• [Exercise details]: Each entry must be reproduced precisely as it stands.

··· Information supplied

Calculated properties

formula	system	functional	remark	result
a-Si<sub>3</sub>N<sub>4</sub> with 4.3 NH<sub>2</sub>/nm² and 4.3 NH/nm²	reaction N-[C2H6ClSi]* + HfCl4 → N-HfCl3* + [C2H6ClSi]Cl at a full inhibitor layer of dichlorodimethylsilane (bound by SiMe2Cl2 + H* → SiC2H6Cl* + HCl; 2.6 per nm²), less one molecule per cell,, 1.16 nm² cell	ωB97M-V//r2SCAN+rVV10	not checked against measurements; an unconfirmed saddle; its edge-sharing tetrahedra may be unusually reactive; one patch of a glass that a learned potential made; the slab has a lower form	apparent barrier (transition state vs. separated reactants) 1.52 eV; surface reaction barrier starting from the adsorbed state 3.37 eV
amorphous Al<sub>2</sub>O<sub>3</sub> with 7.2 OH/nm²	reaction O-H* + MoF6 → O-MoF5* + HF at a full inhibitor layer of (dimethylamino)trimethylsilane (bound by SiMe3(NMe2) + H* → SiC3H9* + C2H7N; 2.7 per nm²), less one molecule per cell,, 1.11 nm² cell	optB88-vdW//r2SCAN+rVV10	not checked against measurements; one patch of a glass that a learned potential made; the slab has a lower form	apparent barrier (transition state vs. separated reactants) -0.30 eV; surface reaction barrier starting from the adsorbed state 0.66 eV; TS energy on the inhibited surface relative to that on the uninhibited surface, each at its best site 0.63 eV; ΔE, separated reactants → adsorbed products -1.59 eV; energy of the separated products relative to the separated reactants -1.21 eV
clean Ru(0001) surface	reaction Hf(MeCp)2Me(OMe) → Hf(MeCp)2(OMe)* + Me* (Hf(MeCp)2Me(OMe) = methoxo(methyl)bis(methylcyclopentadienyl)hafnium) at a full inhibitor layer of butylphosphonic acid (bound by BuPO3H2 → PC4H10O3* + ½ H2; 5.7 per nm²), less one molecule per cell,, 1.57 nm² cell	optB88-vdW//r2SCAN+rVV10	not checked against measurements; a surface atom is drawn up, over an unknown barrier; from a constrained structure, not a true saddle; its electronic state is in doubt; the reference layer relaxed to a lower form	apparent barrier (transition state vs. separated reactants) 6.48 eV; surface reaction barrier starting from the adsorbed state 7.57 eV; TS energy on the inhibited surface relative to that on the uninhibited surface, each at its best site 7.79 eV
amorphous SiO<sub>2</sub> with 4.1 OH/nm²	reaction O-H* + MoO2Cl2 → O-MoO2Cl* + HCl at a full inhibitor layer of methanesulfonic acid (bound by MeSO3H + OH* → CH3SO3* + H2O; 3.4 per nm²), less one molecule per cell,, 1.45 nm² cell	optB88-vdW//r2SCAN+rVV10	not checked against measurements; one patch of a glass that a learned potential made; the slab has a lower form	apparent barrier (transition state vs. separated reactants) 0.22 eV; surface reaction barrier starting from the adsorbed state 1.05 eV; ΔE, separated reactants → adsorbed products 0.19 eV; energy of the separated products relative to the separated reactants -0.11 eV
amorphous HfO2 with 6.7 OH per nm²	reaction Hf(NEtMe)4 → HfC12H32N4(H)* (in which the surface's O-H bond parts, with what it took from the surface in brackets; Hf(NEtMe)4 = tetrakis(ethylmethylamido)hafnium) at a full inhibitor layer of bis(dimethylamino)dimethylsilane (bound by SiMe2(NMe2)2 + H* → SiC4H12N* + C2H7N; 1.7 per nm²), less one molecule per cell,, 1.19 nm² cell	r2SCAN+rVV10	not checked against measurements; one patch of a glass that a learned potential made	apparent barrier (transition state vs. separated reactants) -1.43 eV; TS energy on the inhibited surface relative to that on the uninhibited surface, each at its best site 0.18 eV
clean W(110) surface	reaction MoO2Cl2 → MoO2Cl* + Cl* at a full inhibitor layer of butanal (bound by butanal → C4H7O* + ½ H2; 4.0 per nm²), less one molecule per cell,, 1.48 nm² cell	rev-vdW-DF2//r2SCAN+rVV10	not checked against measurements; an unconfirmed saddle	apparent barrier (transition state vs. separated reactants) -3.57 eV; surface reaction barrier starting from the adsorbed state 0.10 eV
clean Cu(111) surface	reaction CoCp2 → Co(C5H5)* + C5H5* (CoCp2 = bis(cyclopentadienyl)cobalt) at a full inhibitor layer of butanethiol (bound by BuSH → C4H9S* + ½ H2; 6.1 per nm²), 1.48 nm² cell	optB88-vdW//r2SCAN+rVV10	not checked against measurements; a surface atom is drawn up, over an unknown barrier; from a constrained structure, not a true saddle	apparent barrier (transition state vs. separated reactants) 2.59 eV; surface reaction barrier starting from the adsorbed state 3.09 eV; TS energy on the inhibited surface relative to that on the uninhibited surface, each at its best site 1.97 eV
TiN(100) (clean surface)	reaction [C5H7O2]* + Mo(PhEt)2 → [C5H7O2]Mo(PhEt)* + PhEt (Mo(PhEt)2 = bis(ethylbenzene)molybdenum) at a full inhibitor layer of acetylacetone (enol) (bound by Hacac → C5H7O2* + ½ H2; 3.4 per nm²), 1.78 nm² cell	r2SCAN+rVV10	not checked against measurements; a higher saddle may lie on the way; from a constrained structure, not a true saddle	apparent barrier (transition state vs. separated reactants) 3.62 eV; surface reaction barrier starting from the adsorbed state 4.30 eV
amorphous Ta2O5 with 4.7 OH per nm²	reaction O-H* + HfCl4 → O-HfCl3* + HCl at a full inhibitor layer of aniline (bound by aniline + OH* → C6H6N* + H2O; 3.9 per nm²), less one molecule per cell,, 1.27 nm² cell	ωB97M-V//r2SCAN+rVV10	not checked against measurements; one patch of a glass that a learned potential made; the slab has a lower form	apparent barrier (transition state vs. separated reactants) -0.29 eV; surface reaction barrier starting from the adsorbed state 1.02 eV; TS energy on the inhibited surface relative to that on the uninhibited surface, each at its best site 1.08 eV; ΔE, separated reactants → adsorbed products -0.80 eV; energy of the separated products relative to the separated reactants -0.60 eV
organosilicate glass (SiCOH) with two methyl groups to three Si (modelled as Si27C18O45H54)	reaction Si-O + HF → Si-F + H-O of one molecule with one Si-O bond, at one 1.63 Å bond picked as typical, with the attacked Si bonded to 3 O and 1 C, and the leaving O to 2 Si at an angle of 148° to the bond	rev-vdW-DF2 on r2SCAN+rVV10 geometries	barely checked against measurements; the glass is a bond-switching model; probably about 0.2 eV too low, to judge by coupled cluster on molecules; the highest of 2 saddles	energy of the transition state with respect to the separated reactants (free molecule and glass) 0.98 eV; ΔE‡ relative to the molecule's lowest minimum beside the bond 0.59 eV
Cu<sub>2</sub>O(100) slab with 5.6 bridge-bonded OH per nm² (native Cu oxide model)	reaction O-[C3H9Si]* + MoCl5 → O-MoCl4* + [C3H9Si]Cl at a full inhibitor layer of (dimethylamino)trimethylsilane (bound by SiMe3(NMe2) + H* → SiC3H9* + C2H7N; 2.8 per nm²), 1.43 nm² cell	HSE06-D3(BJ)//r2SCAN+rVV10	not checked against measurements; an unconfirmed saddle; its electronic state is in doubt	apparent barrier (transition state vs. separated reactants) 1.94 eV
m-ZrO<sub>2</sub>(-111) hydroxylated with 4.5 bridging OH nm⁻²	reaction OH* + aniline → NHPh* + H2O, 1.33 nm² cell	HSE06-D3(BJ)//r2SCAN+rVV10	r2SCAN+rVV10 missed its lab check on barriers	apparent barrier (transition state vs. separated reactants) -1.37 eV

······

• [Task answer]:
Calculated properties

formula	system	functional	remark	result
a-Si<sub>3</sub>N<sub>4</sub> with 4.3 NH<sub>2</sub>/nm² and 4.3 NH/nm²	reaction N-[C2H6ClSi]* + HfCl4 → N-HfCl3* + [C2H6ClSi]Cl at a full inhibitor layer of dichlorodimethylsilane (bound by SiMe2Cl2 + H* → SiC2H6Cl* + HCl; 2.6 per nm²), less one molecule per cell,, 1.16 nm² cell	ωB97M-V//r2SCAN+rVV10	not checked against measurements; an unconfirmed saddle; its edge-sharing tetrahedra may be unusually reactive; one patch of a glass that a learned potential made; the slab has a lower form	apparent barrier (transition state vs. separated reactants) 1.52 eV; surface reaction barrier starting from the adsorbed state 3.37 eV
amorphous Al<sub>2</sub>O<sub>3</sub> with 7.2 OH/nm²	reaction O-H* + MoF6 → O-MoF5* + HF at a full inhibitor layer of (dimethylamino)trimethylsilane (bound by SiMe3(NMe2) + H* → SiC3H9* + C2H7N; 2.7 per nm²), less one molecule per cell,, 1.11 nm² cell	optB88-vdW//r2SCAN+rVV10	not checked against measurements; one patch of a glass that a learned potential made; the slab has a lower form	apparent barrier (transition state vs. separated reactants) -0.30 eV; surface reaction barrier starting from the adsorbed state 0.66 eV; TS energy on the inhibited surface relative to that on the uninhibited surface, each at its best site 0.63 eV; ΔE, separated reactants → adsorbed products -1.59 eV; energy of the separated products relative to the separated reactants -1.21 eV
clean Ru(0001) surface	reaction Hf(MeCp)2Me(OMe) → Hf(MeCp)2(OMe)* + Me* (Hf(MeCp)2Me(OMe) = methoxo(methyl)bis(methylcyclopentadienyl)hafnium) at a full inhibitor layer of butylphosphonic acid (bound by BuPO3H2 → PC4H10O3* + ½ H2; 5.7 per nm²), less one molecule per cell,, 1.57 nm² cell	optB88-vdW//r2SCAN+rVV10	not checked against measurements; a surface atom is drawn up, over an unknown barrier; from a constrained structure, not a true saddle; its electronic state is in doubt; the reference layer relaxed to a lower form	apparent barrier (transition state vs. separated reactants) 6.48 eV; surface reaction barrier starting from the adsorbed state 7.57 eV; TS energy on the inhibited surface relative to that on the uninhibited surface, each at its best site 7.79 eV
amorphous SiO<sub>2</sub> with 4.1 OH/nm²	reaction O-H* + MoO2Cl2 → O-MoO2Cl* + HCl at a full inhibitor layer of methanesulfonic acid (bound by MeSO3H + OH* → CH3SO3* + H2O; 3.4 per nm²), less one molecule per cell,, 1.45 nm² cell	optB88-vdW//r2SCAN+rVV10	not checked against measurements; one patch of a glass that a learned potential made; the slab has a lower form	apparent barrier (transition state vs. separated reactants) 0.22 eV; surface reaction barrier starting from the adsorbed state 1.05 eV; ΔE, separated reactants → adsorbed products 0.19 eV; energy of the separated products relative to the separated reactants -0.11 eV
amorphous HfO2 with 6.7 OH per nm²	reaction Hf(NEtMe)4 → HfC12H32N4(H)* (in which the surface's O-H bond parts, with what it took from the surface in brackets; Hf(NEtMe)4 = tetrakis(ethylmethylamido)hafnium) at a full inhibitor layer of bis(dimethylamino)dimethylsilane (bound by SiMe2(NMe2)2 + H* → SiC4H12N* + C2H7N; 1.7 per nm²), less one molecule per cell,, 1.19 nm² cell	r2SCAN+rVV10	not checked against measurements; one patch of a glass that a learned potential made	apparent barrier (transition state vs. separated reactants) -1.43 eV; TS energy on the inhibited surface relative to that on the uninhibited surface, each at its best site 0.18 eV
clean W(110) surface	reaction MoO2Cl2 → MoO2Cl* + Cl* at a full inhibitor layer of butanal (bound by butanal → C4H7O* + ½ H2; 4.0 per nm²), less one molecule per cell,, 1.48 nm² cell	rev-vdW-DF2//r2SCAN+rVV10	not checked against measurements; an unconfirmed saddle	apparent barrier (transition state vs. separated reactants) -3.57 eV; surface reaction barrier starting from the adsorbed state 0.10 eV
clean Cu(111) surface	reaction CoCp2 → Co(C5H5)* + C5H5* (CoCp2 = bis(cyclopentadienyl)cobalt) at a full inhibitor layer of butanethiol (bound by BuSH → C4H9S* + ½ H2; 6.1 per nm²), 1.48 nm² cell	optB88-vdW//r2SCAN+rVV10	not checked against measurements; a surface atom is drawn up, over an unknown barrier; from a constrained structure, not a true saddle	apparent barrier (transition state vs. separated reactants) 2.59 eV; surface reaction barrier starting from the adsorbed state 3.09 eV; TS energy on the inhibited surface relative to that on the uninhibited surface, each at its best site 1.97 eV
TiN(100) (clean surface)	reaction [C5H7O2]* + Mo(PhEt)2 → [C5H7O2]Mo(PhEt)* + PhEt (Mo(PhEt)2 = bis(ethylbenzene)molybdenum) at a full inhibitor layer of acetylacetone (enol) (bound by Hacac → C5H7O2* + ½ H2; 3.4 per nm²), 1.78 nm² cell	r2SCAN+rVV10	not checked against measurements; a higher saddle may lie on the way; from a constrained structure, not a true saddle	apparent barrier (transition state vs. separated reactants) 3.62 eV; surface reaction barrier starting from the adsorbed state 4.30 eV
amorphous Ta2O5 with 4.7 OH per nm²	reaction O-H* + HfCl4 → O-HfCl3* + HCl at a full inhibitor layer of aniline (bound by aniline + OH* → C6H6N* + H2O; 3.9 per nm²), less one molecule per cell,, 1.27 nm² cell	ωB97M-V//r2SCAN+rVV10	not checked against measurements; one patch of a glass that a learned potential made; the slab has a lower form	apparent barrier (transition state vs. separated reactants) -0.29 eV; surface reaction barrier starting from the adsorbed state 1.02 eV; TS energy on the inhibited surface relative to that on the uninhibited surface, each at its best site 1.08 eV; ΔE, separated reactants → adsorbed products -0.80 eV; energy of the separated products relative to the separated reactants -0.60 eV
organosilicate glass (SiCOH) with two methyl groups to three Si (modelled as Si27C18O45H54)	reaction Si-O + HF → Si-F + H-O of one molecule with one Si-O bond, at one 1.63 Å bond picked as typical, with the attacked Si bonded to 3 O and 1 C, and the leaving O to 2 Si at an angle of 148° to the bond	rev-vdW-DF2 on r2SCAN+rVV10 geometries	barely checked against measurements; the glass is a bond-switching model; probably about 0.2 eV too low, to judge by coupled cluster on molecules; the highest of 2 saddles	energy of the transition state with respect to the separated reactants (free molecule and glass) 0.98 eV; ΔE‡ relative to the molecule's lowest minimum beside the bond 0.59 eV
Cu<sub>2</sub>O(100) slab with 5.6 bridge-bonded OH per nm² (native Cu oxide model)	reaction O-[C3H9Si]* + MoCl5 → O-MoCl4* + [C3H9Si]Cl at a full inhibitor layer of (dimethylamino)trimethylsilane (bound by SiMe3(NMe2) + H* → SiC3H9* + C2H7N; 2.8 per nm²), 1.43 nm² cell	HSE06-D3(BJ)//r2SCAN+rVV10	not checked against measurements; an unconfirmed saddle; its electronic state is in doubt	apparent barrier (transition state vs. separated reactants) 1.94 eV
m-ZrO<sub>2</sub>(-111) hydroxylated with 4.5 bridging OH nm⁻²	reaction OH* + aniline → NHPh* + H2O, 1.33 nm² cell	HSE06-D3(BJ)//r2SCAN+rVV10	r2SCAN+rVV10 missed its lab check on barriers	apparent barrier (transition state vs. separated reactants) -1.37 eV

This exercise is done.